From the records below, set down exactly the lines starting with the line that contains "(C_Q) 5.85 MHz |" and going on through the line that contains "doping 1.22 eV |". Nothing else is wanted.

• [Given entries]
-*-*-
| Crystal | Case | Method | Remark | Result |
|---|---|---|---|---|
| a-InGaZnO₄ (low density, 5.53 g/cc) | O atom (bonded to 5 Zn; 3.52 Å from the defect) at an O vacancy (charge 0; the missing O was bonded to 1 In, 2 Ga and 1 Zn; nearest metals Ga at 1.7 Å, Zn at 1.8 Å, In at 2.4 Å, Ga at 2.5 Å and Ga at 3.4 Å) | HSE06 on r2SCAN geometries | such values missed their lab check; a learned potential made the glass | ¹⁷O QCC (C_Q) 2.56 MHz |
| Pt(111)/wz-Zn₀.₆₇Mg₀.₃₃O(0001)/Pt(111) heterostructure under short-circuit conditions | single-domain film of 8 cation layers, minority cations ordered in zigzag chains, sharp interfaces, fcc Pt electrodes strained to the film lattice | r2SCAN+rVV10 | not checked against measurements | min. principal electrode strain for lattice matching to the film (tensile > 0) 0.8 %; max. principal electrode strain for lattice matching to the film (tensile > 0) 0.8 % |
| tetragonal (P42/nmc) ZrO2 with Pb on 6.25% of the cation sites and compensating vacancies on 3.12% of the O sites | stress-free, one quasi-random Zr30Pb2O62 cell | r2SCAN+rVV10 | - | mean Born dynamical charge of Pb 3.37 e; mean Born dynamical charge of Zr 5.45 e; mean Born dynamical charge of O -2.75 e |
| intrinsic stacking fault on (111) in a random diamond-cubic Si0.75Ge0.25 alloy | in the absence of segregation | PBEsol on r2SCAN geometries | the same calculation in r2SCAN missed its lab check | planar fault energy 39.8 mJ/m² |
| amorphous indium gallium oxide with an atomic In:Ga ratio of 1:5 | O atom (bonded to 3 Ga at 1.83 to 1.90 Å), quenched structure 1, no defects | LAK on r2SCAN geometries | such values missed their lab check; a learned potential made the glass | ¹⁷O QCC (C_Q) 5.85 MHz |
| SiGe (space group F-43m) doped with 3.7×10²⁰ cm⁻³ P occupying 1.56% of the Si sublattice | ordered alloy, neutral dopants in a periodic supercell, undoped r2SCAN lattice parameters, without SOC | LAK on r2SCAN geometries | the same calculation in HSE06 missed its lab check | optical mass m_opt of the unperturbed host bands filled to the same electron concentration 0.338 m0; unscreened Drude plasma frequency of the pure host with equivalent rigid-band electron doping 1.22 eV |
| hydroxylated m-HfO₂(1̄11) with 2.3 terminal and 2.3 bridging OH groups per nm² | band of the antisymmetric deformation of CH3 bonded to N (4 modes per cell) at the reacting site after the step O-H* + SiMe2(NMe2)2 → O-SiMe2(NMe2)* + HNMe2, 1.3 nm² per periodic cell | r2SCAN+rVV10 | such values missed their lab check in r2SCAN+rVV10; the product may have lower forms | ν̃_harm of the band's lowest-wavenumber component 1476 cm^-1; maximum harmonic wavenumber among the band's modes 1508 cm^-1 |
| perovskite-phase SrTiO₃ with Ba occupying 1 of the Sr sites in 4 formula units | (001) film at -2% biaxial strain, space group Cmm2, pseudocubic axes a ≤ b | PBEsol | not checked against measurements; for one orientation of the dopants; the cell is polar, so this may be a frozen ferroelectric's response; omits the quantum motion that keeps real SrTiO3 non-polar; includes local shifts around the defects | polarization P from ionic displacements and formal charges 22.8 μC/cm2 |
| a-Al₂O₃/a-InGa₃Zn₂O₈ interface with a nearby oxygen vacancy | 2.6 Å into the amorphous InGa3Zn2O8 from interface 1, total charge +1, reaction: H in the O vacancy → the vacancy + H on a nearby anion | r²SCAN | one path at one site in one model; the products have a lower arrangement; only H's modes are counted; not checked against measurements | zero-point energy correction to the forward activation energy, with hydrogen -0.065 eV; zero-point energy correction to the forward activation energy, with deuterium -0.046 eV; ZPE(transition state) − ZPE(final state) for hydrogen -0.189 eV; zero-point vibrational energy correction to the reverse activation barrier, deuterium isotope -0.134 eV; zero-point energy correction to the reaction energy, with hydrogen 0.124 eV; ZPE(final state) − ZPE(initial state), D isotope 0.088 eV |
| adsorbed Al(CH₃)ClI on Al-terminated Al₃Ti(110) | - | RPBE//rev-vdW-DF2 | the same calculation in rev-vdW-DF2 missed its lab check on binding energies; some starts fell apart, so it may be short-lived | Gibbs free energy change on adsorption (harmonic) at 200 °C and 10 Pa 0.36 eV; Gibbs free energy change on adsorption (harmonic) at 300 °C and 10 Pa 0.63 eV; Gibbs free energy change on adsorption (harmonic) at 400 °C and 10 Pa 0.90 eV |
| gas-phase reaction ReCl → Re + Cl | - | a collision-limit estimate on ωB97M(2)//PBE0-D3(BJ) | not checked against measurements; a ground state's spin is unsure | upper-limit estimate of log10(k∞ / s⁻¹) at T = 200 °C -19.2; upper-limit estimate of log10(k∞ / s⁻¹) at T = 300 °C -13.3; upper-limit estimate of log10(k∞ / s⁻¹) at T = 400 °C -9.1 |
| 2×1-reconstructed Si(001) with rebonded SB steps, otherwise H-terminated | reaction Si4H10(g) → Si2H5* + Si2H5* (dissociative adsorption) at two neighbouring rebonded atoms at a step's foot (bare Si and bare Si), in-plane supercell area 4.73 nm² | r2SCAN+rVV10 | not checked against measurements | adsorption energy before reaction, E(adsorbed) − E(separated) -0.69 eV; energy of reaction, from isolated reactants to product -2.80 eV |
| Si–Si bond breaking by F⁻ attack on SiH₂(OH)-SiH₃ in water (cluster model for Si) | with 3 extra explicit water molecules and 1 M etchant, via an associative route | DLPNO-CCSD(T)/CBS//B3LYP-D4 plus ωB97M-V/SMD solvation | this method missed its lab check | Gibbs free energy of association of the separated reactants into the reactant complex at 25 °C 23.7 kJ/mol; Gibbs free energy of the first transition state (Si-F bond formation) relative to the separated reactants at 25 °C 54.6 kJ/mol; relative free energy ΔG of the adduct IM1 at 25 °C (separated reactants taken as zero) 37.2 kJ/mol; ΔG(TS2, Si–Si cleavage) vs. separated reactants at 25 °C 58.2 kJ/mol; relative Gibbs energy ΔG of INT2 (bond cleaved, incoming group bound to the central atom, 25 °C, separated reactants as zero) 47.0 kJ/mol; Gibbs free energy change from the separated reactants to the product complex at 25 °C -67.8 kJ/mol |
| aqueous-phase Si–N bond breaking by HF in silicon nitride modeled by the SiF₃-NH₂ cluster | with 3 extra explicit water molecules and 1 M etchant, via an associative route | LC-ωPBE-D3(BJ)/SMD//B3LYP-D4 | this method missed its lab check | Gibbs energy of the fourth transition state relative to the separated reactants (Si-N breaks and 3 H transfers, 25 °C) -1.5 kJ/mol; Gibbs free energy change from the separated reactants to the product complex at 25 °C -93.2 kJ/mol |
| Au_3 cluster on the bare TiN(111) surface with Ti as the outermost layer | adsorption only, no surface reaction | RPBE | the same calculation in r2SCAN+rVV10 missed its lab check; the program warned about an electronic state; the slab's magnetism may be an artefact | energy of the heaped or upright form less the flat-lying form 1.46 eV |
| the gas-phase dissociation IrCl(OH) → IrCl + OH | - | CCSD(T)//ωB97X-D3(BJ) | not checked against measurements | BDE at 0 K 3.87 eV |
-*-*-
• [Answer to this problem]
| amorphous indium gallium oxide with an atomic In:Ga ratio of 1:5 | O atom (bonded to 3 Ga at 1.83 to 1.90 Å), quenched structure 1, no defects | LAK on r2SCAN geometries | such values missed their lab check; a learned potential made the glass | ¹⁷O QCC (C_Q) 5.85 MHz |
| SiGe (space group F-43m) doped with 3.7×10²⁰ cm⁻³ P occupying 1.56% of the Si sublattice | ordered alloy, neutral dopants in a periodic supercell, undoped r2SCAN lattice parameters, without SOC | LAK on r2SCAN geometries | the same calculation in HSE06 missed its lab check | optical mass m_opt of the unperturbed host bands filled to the same electron concentration 0.338 m0; unscreened Drude plasma frequency of the pure host with equivalent rigid-band electron doping 1.22 eV |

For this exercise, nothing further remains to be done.